- TASK BRIEF: Among the lines below, count those containing the word "phonon". Give the number only.

- THE DATA:
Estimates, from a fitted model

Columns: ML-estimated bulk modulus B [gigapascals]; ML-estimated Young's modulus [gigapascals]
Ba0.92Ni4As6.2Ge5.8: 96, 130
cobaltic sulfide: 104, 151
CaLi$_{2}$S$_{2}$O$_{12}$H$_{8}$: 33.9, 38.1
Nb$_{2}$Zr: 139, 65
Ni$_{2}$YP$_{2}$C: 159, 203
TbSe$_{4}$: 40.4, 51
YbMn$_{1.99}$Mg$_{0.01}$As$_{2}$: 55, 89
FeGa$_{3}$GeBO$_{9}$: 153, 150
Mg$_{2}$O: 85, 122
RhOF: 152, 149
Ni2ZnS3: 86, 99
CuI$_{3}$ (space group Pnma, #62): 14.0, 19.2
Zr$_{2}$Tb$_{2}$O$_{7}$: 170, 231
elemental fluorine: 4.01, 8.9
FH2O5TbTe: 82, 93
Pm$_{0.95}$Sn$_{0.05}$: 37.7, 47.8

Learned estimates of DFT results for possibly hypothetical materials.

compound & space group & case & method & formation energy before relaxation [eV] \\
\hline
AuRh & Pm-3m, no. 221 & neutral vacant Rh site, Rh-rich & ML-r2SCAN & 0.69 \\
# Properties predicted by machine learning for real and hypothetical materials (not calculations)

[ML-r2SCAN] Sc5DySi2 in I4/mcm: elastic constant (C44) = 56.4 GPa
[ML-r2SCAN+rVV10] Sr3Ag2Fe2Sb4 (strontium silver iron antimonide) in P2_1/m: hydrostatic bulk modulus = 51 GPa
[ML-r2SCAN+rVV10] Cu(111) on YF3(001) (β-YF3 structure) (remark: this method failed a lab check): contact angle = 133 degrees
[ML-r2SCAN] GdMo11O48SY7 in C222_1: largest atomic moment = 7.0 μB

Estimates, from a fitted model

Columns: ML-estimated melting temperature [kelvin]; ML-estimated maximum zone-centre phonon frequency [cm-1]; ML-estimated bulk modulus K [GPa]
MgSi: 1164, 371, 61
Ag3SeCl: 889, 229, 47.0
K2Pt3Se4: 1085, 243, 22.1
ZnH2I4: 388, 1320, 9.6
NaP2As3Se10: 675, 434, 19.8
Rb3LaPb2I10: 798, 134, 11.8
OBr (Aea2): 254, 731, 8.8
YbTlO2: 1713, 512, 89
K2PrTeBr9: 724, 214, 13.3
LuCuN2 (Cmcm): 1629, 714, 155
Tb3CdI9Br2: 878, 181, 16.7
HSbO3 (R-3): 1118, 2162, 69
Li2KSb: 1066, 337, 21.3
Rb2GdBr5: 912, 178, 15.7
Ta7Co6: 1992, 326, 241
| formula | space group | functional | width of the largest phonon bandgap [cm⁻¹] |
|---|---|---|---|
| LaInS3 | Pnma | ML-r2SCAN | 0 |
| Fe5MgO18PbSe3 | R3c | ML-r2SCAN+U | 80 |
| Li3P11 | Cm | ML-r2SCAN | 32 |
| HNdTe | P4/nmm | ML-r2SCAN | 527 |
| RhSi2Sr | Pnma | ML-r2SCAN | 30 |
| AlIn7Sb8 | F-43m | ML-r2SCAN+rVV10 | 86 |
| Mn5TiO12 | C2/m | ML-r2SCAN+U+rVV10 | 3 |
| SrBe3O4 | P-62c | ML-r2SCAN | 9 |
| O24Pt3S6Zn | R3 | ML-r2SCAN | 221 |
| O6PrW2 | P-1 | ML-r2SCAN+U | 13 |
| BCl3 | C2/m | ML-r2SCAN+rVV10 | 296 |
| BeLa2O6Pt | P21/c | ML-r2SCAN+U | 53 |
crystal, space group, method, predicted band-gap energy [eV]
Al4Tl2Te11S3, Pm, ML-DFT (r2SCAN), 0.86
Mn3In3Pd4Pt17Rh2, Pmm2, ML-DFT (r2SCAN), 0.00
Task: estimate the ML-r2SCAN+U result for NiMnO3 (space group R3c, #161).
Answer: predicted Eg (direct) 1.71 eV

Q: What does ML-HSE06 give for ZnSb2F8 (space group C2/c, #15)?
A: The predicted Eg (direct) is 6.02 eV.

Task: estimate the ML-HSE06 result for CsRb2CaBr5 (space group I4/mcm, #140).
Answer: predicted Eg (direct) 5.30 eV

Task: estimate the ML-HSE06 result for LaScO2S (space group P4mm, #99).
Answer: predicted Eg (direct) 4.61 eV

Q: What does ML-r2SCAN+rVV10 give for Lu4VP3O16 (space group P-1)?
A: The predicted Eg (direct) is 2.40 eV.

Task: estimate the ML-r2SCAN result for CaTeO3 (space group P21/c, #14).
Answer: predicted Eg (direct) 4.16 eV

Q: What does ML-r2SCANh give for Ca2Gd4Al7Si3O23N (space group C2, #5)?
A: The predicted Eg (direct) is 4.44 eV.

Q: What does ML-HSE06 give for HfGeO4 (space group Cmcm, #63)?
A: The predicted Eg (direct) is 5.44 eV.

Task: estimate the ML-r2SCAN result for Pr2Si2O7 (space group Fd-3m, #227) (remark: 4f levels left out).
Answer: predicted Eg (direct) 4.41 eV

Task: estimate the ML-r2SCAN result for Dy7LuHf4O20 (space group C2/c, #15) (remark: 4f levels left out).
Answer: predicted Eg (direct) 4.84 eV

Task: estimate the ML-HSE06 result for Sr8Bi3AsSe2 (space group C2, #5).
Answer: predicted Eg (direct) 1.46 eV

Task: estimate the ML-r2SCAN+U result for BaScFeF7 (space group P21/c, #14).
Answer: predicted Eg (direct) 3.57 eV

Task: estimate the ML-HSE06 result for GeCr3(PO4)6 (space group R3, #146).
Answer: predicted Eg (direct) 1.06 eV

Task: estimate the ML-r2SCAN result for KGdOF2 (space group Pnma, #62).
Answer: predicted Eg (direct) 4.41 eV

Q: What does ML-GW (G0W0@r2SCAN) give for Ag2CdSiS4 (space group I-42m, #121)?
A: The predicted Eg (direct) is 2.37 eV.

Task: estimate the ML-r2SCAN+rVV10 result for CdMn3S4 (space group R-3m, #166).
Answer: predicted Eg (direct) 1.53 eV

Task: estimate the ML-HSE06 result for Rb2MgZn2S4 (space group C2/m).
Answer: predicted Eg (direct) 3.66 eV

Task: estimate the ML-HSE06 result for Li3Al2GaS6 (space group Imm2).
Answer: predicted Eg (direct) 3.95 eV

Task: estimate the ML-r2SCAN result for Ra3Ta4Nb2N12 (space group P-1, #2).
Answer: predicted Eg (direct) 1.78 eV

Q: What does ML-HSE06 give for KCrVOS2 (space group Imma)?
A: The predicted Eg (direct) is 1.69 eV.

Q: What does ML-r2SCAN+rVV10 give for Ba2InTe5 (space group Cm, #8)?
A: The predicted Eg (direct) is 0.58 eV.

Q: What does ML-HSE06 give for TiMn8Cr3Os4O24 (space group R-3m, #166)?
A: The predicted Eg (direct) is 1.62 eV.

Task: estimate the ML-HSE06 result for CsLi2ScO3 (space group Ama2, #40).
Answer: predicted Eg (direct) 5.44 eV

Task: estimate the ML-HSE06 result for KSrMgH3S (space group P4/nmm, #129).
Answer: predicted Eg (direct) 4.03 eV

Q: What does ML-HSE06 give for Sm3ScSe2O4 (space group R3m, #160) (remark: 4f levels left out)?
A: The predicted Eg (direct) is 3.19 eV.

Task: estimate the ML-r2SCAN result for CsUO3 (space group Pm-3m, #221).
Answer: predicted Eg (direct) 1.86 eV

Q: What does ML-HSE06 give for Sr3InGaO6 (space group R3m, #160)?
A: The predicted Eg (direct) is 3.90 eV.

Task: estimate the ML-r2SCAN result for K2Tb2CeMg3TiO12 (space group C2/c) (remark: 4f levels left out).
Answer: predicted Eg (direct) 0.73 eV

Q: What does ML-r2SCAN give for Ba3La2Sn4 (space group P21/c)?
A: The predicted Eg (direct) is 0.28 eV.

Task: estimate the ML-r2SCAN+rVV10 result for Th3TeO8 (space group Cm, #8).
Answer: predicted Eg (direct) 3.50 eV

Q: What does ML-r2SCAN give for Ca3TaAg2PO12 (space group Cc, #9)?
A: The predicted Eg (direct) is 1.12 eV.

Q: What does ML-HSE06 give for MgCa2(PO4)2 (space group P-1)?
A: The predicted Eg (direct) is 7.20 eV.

* * *

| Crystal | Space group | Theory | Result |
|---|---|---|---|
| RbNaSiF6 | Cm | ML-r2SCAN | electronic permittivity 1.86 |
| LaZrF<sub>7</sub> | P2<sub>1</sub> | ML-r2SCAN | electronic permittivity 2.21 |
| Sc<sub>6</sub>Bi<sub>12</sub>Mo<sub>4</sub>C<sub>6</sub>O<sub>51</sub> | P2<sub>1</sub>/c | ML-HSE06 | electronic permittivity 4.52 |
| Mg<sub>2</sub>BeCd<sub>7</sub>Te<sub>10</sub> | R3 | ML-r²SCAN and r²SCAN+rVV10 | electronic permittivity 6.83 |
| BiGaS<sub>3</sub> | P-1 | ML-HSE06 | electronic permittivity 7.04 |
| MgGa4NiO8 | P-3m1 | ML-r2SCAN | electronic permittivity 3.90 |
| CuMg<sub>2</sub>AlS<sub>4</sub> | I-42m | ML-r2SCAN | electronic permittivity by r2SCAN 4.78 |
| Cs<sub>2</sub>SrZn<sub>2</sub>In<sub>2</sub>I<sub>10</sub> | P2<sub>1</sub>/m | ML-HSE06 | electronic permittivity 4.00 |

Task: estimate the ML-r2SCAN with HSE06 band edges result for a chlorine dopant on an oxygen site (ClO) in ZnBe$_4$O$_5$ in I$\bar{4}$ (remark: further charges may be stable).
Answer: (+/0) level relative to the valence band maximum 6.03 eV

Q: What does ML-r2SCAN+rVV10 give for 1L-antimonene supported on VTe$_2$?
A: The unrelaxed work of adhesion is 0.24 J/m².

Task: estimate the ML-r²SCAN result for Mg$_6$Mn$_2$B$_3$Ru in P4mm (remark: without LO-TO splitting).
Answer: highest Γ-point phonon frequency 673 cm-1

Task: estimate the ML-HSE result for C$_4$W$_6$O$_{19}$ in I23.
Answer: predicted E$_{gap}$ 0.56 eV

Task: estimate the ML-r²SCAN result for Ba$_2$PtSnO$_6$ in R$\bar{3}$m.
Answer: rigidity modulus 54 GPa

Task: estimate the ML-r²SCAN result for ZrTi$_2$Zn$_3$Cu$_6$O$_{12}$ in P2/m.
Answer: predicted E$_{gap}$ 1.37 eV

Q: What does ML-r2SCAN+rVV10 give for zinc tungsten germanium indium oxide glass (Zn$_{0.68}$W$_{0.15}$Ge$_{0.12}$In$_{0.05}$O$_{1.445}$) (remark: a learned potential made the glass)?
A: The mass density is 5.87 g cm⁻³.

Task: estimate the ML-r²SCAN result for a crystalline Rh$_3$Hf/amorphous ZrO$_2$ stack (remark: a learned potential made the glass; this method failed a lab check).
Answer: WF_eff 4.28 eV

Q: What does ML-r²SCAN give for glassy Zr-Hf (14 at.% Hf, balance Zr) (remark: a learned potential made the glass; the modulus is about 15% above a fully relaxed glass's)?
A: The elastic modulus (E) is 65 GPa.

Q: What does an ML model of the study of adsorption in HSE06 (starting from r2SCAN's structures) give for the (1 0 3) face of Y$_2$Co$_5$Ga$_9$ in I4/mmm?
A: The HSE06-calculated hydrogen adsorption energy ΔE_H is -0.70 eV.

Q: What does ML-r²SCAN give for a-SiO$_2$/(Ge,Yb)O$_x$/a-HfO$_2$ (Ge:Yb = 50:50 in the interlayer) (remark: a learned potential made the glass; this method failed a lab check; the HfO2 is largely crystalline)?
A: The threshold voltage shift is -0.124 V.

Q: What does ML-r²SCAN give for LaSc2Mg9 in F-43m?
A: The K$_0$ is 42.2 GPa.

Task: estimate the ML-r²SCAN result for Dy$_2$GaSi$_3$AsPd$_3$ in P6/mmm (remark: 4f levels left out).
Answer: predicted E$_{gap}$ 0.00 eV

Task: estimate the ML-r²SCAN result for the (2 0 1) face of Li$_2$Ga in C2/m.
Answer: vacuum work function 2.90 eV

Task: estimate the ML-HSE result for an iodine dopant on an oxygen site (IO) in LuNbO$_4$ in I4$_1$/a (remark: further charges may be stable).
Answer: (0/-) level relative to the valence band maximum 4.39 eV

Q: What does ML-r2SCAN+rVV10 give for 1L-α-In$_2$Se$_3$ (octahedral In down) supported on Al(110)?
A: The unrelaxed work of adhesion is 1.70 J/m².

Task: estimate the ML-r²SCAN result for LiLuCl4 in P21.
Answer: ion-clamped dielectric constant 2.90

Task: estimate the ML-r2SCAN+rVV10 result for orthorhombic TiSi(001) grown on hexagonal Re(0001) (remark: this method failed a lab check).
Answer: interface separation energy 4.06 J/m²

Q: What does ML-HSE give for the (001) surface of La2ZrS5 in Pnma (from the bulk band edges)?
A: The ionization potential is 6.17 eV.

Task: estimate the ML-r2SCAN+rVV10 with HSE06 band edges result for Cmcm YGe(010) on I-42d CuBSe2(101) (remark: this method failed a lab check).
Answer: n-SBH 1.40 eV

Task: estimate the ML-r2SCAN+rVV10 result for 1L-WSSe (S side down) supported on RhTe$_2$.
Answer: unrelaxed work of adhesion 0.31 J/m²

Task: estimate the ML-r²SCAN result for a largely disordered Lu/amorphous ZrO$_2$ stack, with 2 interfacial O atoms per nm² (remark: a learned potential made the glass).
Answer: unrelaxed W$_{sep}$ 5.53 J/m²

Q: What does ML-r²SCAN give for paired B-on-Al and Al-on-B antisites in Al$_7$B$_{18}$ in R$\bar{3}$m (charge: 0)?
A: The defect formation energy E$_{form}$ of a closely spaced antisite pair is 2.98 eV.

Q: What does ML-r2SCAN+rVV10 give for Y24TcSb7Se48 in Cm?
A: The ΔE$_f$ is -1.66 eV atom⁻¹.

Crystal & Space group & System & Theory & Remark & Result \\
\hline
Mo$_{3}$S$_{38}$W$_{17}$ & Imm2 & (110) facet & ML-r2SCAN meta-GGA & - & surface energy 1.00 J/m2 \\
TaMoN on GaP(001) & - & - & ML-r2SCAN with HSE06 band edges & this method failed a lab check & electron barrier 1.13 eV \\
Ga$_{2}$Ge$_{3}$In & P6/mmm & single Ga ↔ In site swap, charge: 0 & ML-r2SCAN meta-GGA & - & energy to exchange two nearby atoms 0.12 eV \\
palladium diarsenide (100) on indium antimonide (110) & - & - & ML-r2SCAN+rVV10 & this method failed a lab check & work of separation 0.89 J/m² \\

...

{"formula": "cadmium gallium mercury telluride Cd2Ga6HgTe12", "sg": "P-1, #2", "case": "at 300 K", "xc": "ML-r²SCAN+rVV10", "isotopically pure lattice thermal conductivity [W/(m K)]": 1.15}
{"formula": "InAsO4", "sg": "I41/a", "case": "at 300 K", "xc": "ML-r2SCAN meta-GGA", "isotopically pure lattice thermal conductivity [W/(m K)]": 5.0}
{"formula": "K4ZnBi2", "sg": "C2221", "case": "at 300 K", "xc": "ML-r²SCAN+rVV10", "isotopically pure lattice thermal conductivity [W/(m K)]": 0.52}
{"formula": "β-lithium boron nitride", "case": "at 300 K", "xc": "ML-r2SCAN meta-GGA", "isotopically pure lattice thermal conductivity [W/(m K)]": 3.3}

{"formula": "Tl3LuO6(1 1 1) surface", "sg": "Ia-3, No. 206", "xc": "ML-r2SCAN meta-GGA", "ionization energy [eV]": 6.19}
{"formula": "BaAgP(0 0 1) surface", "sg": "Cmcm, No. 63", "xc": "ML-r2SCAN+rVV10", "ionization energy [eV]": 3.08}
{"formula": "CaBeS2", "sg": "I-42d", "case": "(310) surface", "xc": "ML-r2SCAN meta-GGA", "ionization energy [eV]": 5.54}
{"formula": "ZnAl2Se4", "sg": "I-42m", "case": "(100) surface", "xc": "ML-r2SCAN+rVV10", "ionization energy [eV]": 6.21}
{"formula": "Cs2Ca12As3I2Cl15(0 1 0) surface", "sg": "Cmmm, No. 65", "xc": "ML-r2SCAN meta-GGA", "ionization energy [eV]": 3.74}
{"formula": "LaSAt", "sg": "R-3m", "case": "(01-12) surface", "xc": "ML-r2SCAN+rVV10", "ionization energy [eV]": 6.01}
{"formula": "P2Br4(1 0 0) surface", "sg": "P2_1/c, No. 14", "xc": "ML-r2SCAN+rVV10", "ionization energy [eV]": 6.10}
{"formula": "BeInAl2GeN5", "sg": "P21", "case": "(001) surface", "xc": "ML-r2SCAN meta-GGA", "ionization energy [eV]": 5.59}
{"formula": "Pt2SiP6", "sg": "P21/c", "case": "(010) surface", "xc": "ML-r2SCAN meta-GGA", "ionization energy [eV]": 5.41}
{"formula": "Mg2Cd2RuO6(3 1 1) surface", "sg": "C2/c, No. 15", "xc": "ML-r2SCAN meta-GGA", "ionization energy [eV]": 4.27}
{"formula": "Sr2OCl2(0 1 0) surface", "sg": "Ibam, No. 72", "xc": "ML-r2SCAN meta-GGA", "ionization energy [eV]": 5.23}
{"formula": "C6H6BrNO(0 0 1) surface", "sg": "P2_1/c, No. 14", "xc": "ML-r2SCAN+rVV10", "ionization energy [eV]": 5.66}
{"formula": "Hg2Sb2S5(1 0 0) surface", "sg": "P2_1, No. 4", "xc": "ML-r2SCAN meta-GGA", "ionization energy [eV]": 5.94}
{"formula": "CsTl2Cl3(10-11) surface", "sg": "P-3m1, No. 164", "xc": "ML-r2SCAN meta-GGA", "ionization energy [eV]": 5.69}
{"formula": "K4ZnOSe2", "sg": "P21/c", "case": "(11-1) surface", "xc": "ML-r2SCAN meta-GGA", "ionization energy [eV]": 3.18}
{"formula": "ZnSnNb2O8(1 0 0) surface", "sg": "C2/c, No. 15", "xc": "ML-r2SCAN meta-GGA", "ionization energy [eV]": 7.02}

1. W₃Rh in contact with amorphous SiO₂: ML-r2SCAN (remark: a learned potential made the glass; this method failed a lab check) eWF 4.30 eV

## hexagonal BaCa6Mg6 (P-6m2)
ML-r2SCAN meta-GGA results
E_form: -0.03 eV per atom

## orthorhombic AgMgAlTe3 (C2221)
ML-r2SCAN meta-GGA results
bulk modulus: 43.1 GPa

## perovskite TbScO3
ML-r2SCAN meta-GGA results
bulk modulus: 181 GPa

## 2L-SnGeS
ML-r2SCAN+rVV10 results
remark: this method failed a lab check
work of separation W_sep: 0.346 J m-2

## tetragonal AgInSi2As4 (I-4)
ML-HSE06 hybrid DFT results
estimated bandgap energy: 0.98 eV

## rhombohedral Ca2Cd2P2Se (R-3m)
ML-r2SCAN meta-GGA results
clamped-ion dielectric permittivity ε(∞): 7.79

- ANSWER SPACE: 3